PROBLEM REQUIREMENTS: When you write out the entries, keep every line exactly as it appears.
EXCERPTED DATA Start Marker
Si 1.236 5.477 -0.73
O 2.404 6.643 -0.73
O -0.05 10.715 -0.672
O 2.075 4.082 -0.553
O -2.528 9.2 0.391
O 0.199 5.68 0.54
O 1.969 9.454 0.543
Zn 2.983 7.869 0.609
Zn -1.865 5.722 0.722
Zn -1.276 10.844 0.791
Zn -2.726 8.396 2.215
Zn 0.781 5.967 2.261
Zn 1.511 10.252 2.282
O 2.07 9.21 3.841
O -2.415 9.394 3.849
O -0.008 5.445 3.855

Si in place of one O atom (O47Si13Zn24, charge -2), loosely relaxed in r2SCAN:
84
Lattice="6.9721 4.0253 -6.1916 -6.9721 4.0253 -6.1916 0 8.0506 6.1916" pbc="T T T"
O -2.25 6.777 -10.004
Si 0.886 8.863 -8.766
Zn -1.604 5.755 -8.492
Zn -0.896 10.574 -8.512
Zn 2.8 7.737 -8.44
Zn 1.575 10.274 -7.082
Zn 1.195 5.416 -6.995
Zn -2.793 8.4 -7.006
O -2.007 6.578 -6.744
O 2.51 6.796 -6.634
O -0.322 10.983 -6.563
Zn 5.684 6.591 -5.475
O -2.32 4.243 -5.42
O 0.025 5.414 -5.44
O -4.956 5.708 -5.412
Si -1.591 5.7 -5.422
Si 2.833 7.805 -5.394
O 4.435 8.072 -5.438
O 2.113 9.266 -5.417
O -2.251 9.397 -5.434
Zn -1.571 13.818 -5.356
Zn -4.285 3.885 -5.291
Si -1.3 10.741 -5.318
O 4.659 4.956 -5.242
O -2.302 12.027 -5.189
O 0.367 13.661 -5.199
O -1.903 6.522 -4.051
Si -5.531 6.453 -4.036
O 2.367 7.09 -4
O 2.478 4.068 -3.927
Si 4.104 4.27 -3.868
Zn 1.205 5.54 -3.891
Zn -2.753 8.284 -3.904
Zn 1.493 10.235 -3.886
O -0.433 10.533 -3.949
O 2.145 12.051 -3.877
Si 1.308 13.455 -3.886
O 2.523 14.551 -3.941
O -4.605 7.825 -3.83
O -0.338 2.507 -3.697
O 4.939 10.533 -3.616
O -4.634 11.001 -3.583
O 4.487 5.176 -2.568
O 0.337 13.485 -2.556
Si -1.281 2.515 -2.359
O -2.225 3.841 -2.364
Zn -1.608 5.677 -2.315
Zn 2.958 7.819 -2.302
O 4.837 8.183 -2.307
Si 5.426 9.7 -2.286
Si -4.166 11.865 -2.271
Zn -1.293 10.602 -2.238
O -2.542 12.077 -2.235
O 0.354 5.6 -2.14
O -2.347 8.964 -2.113
O 1.933 9.509 -2.121
O -0.373 2.491 -1.02
Zn 1.572 2.402 -0.915
O 4.968 10.489 -0.929
O -4.666 11.153 -0.896
O 2.206 4.228 -0.798
Si 1.274 5.566 -0.794
O -2.202 6.682 -0.775
O 2.314 6.822 -0.774
Si -2.84 8.187 -0.769
Si 1.554 10.356 -0.788
O 2.263 11.822 -0.79
Zn 4.148 12.267 -0.778
O -4.454 8.021 -0.714
Zn -5.725 9.48 -0.747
EXCERPTED DATA End Marker
RESULT OF THE EXERCISE:
Si 1.236 5.477 -0.73
O 2.404 6.643 -0.73
O -0.05 10.715 -0.672
O 2.075 4.082 -0.553
O -2.528 9.2 0.391
O 0.199 5.68 0.54
O 1.969 9.454 0.543
Zn 2.983 7.869 0.609
Zn -1.865 5.722 0.722
Zn -1.276 10.844 0.791
Zn -2.726 8.396 2.215
Zn 0.781 5.967 2.261
Zn 1.511 10.252 2.282
O 2.07 9.21 3.841
O -2.415 9.394 3.849
O -0.008 5.445 3.855

Si in place of one O atom (O47Si13Zn24, charge -2), loosely relaxed in r2SCAN:
84
Lattice="6.9721 4.0253 -6.1916 -6.9721 4.0253 -6.1916 0 8.0506 6.1916" pbc="T T T"
O -2.25 6.777 -10.004
Si 0.886 8.863 -8.766
Zn -1.604 5.755 -8.492
Zn -0.896 10.574 -8.512
Zn 2.8 7.737 -8.44
Zn 1.575 10.274 -7.082
Zn 1.195 5.416 -6.995
Zn -2.793 8.4 -7.006
O -2.007 6.578 -6.744
O 2.51 6.796 -6.634
O -0.322 10.983 -6.563
Zn 5.684 6.591 -5.475
O -2.32 4.243 -5.42
O 0.025 5.414 -5.44
O -4.956 5.708 -5.412
Si -1.591 5.7 -5.422
Si 2.833 7.805 -5.394
O 4.435 8.072 -5.438
O 2.113 9.266 -5.417
O -2.251 9.397 -5.434
Zn -1.571 13.818 -5.356
Zn -4.285 3.885 -5.291
Si -1.3 10.741 -5.318
O 4.659 4.956 -5.242
O -2.302 12.027 -5.189
O 0.367 13.661 -5.199
O -1.903 6.522 -4.051
Si -5.531 6.453 -4.036
O 2.367 7.09 -4
O 2.478 4.068 -3.927
Si 4.104 4.27 -3.868
Zn 1.205 5.54 -3.891
Zn -2.753 8.284 -3.904
Zn 1.493 10.235 -3.886
O -0.433 10.533 -3.949
O 2.145 12.051 -3.877
Si 1.308 13.455 -3.886
O 2.523 14.551 -3.941
O -4.605 7.825 -3.83
O -0.338 2.507 -3.697
O 4.939 10.533 -3.616
O -4.634 11.001 -3.583
O 4.487 5.176 -2.568
O 0.337 13.485 -2.556
Si -1.281 2.515 -2.359
O -2.225 3.841 -2.364
Zn -1.608 5.677 -2.315
Zn 2.958 7.819 -2.302
O 4.837 8.183 -2.307
Si 5.426 9.7 -2.286
Si -4.166 11.865 -2.271
Zn -1.293 10.602 -2.238
O -2.542 12.077 -2.235
O 0.354 5.6 -2.14
O -2.347 8.964 -2.113
O 1.933 9.509 -2.121
O -0.373 2.491 -1.02
Zn 1.572 2.402 -0.915
O 4.968 10.489 -0.929
O -4.666 11.153 -0.896
O 2.206 4.228 -0.798
Si 1.274 5.566 -0.794
O -2.202 6.682 -0.775
O 2.314 6.822 -0.774
Si -2.84 8.187 -0.769
Si 1.554 10.356 -0.788
O 2.263 11.822 -0.79
Zn 4.148 12.267 -0.778
O -4.454 8.021 -0.714
Zn -5.725 9.48 -0.747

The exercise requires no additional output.